WHAT YOU SHOULD DO:
Your task is to quote the listing below exactly, beginning with its first line and ending on the line bearing "CaCl2·2H2O (Pbcn) |".

**** MATERIALS PROVIDED

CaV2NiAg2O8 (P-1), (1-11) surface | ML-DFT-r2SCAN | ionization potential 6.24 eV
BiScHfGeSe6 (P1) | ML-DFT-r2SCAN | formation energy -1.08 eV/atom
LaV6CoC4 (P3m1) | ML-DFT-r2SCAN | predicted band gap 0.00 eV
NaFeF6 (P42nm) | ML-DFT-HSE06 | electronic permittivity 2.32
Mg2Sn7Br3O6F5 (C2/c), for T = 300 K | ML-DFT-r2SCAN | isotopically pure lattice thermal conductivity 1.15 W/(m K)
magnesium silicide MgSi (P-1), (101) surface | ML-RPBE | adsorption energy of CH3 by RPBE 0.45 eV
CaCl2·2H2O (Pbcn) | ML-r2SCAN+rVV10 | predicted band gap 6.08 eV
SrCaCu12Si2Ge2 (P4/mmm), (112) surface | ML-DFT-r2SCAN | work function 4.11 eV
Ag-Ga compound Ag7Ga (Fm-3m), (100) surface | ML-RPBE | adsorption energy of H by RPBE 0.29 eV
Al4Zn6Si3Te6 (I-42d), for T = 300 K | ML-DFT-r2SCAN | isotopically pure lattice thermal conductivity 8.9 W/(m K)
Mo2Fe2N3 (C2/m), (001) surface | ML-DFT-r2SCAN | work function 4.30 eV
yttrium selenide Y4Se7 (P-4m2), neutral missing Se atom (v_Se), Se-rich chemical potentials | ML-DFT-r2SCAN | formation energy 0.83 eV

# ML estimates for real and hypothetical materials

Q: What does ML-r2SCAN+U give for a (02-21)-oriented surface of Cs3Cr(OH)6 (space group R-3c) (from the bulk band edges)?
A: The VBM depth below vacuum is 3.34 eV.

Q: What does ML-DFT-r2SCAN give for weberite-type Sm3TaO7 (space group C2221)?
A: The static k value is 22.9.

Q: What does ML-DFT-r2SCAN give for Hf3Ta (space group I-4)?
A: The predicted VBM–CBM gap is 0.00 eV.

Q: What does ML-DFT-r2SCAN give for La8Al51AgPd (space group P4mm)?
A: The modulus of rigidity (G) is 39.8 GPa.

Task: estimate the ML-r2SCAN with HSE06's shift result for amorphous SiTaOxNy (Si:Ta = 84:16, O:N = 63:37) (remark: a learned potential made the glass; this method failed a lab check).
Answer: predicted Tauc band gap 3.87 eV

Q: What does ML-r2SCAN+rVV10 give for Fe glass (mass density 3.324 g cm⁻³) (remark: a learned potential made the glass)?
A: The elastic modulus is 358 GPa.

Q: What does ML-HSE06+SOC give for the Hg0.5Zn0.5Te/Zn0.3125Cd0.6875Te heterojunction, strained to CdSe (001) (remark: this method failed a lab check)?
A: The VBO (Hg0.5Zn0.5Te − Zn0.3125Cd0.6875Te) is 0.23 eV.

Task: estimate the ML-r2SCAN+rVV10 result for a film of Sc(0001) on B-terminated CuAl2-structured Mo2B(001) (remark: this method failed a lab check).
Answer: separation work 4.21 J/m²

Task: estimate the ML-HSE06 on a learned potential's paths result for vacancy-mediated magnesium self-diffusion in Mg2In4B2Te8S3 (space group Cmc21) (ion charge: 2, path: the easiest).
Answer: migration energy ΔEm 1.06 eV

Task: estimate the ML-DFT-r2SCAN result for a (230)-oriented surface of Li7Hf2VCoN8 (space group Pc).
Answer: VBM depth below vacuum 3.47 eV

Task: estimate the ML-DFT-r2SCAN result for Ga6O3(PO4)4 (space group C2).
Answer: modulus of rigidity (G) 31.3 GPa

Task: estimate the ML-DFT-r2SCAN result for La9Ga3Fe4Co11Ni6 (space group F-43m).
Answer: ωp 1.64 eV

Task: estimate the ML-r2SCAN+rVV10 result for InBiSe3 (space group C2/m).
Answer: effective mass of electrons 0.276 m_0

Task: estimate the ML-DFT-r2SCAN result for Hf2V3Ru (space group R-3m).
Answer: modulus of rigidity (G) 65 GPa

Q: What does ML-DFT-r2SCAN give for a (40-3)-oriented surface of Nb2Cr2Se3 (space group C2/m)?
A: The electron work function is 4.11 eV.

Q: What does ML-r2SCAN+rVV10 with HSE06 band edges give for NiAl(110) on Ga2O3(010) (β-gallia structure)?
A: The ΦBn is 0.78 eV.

********

ANSWER SECTION:
CaV2NiAg2O8 (P-1), (1-11) surface | ML-DFT-r2SCAN | ionization potential 6.24 eV
BiScHfGeSe6 (P1) | ML-DFT-r2SCAN | formation energy -1.08 eV/atom
LaV6CoC4 (P3m1) | ML-DFT-r2SCAN | predicted band gap 0.00 eV
NaFeF6 (P42nm) | ML-DFT-HSE06 | electronic permittivity 2.32
Mg2Sn7Br3O6F5 (C2/c), for T = 300 K | ML-DFT-r2SCAN | isotopically pure lattice thermal conductivity 1.15 W/(m K)
magnesium silicide MgSi (P-1), (101) surface | ML-RPBE | adsorption energy of CH3 by RPBE 0.45 eV
CaCl2·2H2O (Pbcn) | ML-r2SCAN+rVV10 | predicted band gap 6.08 eV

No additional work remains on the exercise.